- _HOW TO COMPLETE THIS TASK_:
Show all lines from the records below in which the string "energy" is present.
------ AVAILABLE RECORDS
formula  space group  case  theory  result
SnCdZn2O4  P3m1  -  DFT (PBEsol)  density of states within about 0.2 eV of the Fermi energy 0.099 states/eV per atom
Ba2Pt3CuSn4  P-4m2  ε_[001] = +1.5%, uniaxial  r2SCAN meta-GGA  density of states within about 0.2 eV of the Fermi energy 0.483 states/eV per atom; strain energy 1.289 meV per atom; stress along the uniaxial loading direction (positive for tension) 1.173 GPa
InS  I4/mmm  -  WC  density of states within about 0.2 eV of the Fermi energy 0.062 states/eV per atom
TaCoNi2Al4  P4/mmm  -  WC  density of states within about 0.2 eV of the Fermi energy 0.438 states/eV per atom; electron spin polarization in an energy window around E_F 0.85 %; maximum site-projected spin moment 0.715 μ_B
------------
- _COMPLETED TASK_:
SnCdZn2O4  P3m1  -  DFT (PBEsol)  density of states within about 0.2 eV of the Fermi energy 0.099 states/eV per atom
Ba2Pt3CuSn4  P-4m2  ε_[001] = +1.5%, uniaxial  r2SCAN meta-GGA  density of states within about 0.2 eV of the Fermi energy 0.483 states/eV per atom; strain energy 1.289 meV per atom; stress along the uniaxial loading direction (positive for tension) 1.173 GPa
InS  I4/mmm  -  WC  density of states within about 0.2 eV of the Fermi energy 0.062 states/eV per atom
TaCoNi2Al4  P4/mmm  -  WC  density of states within about 0.2 eV of the Fermi energy 0.438 states/eV per atom; electron spin polarization in an energy window around E_F 0.85 %; maximum site-projected spin moment 0.715 μ_B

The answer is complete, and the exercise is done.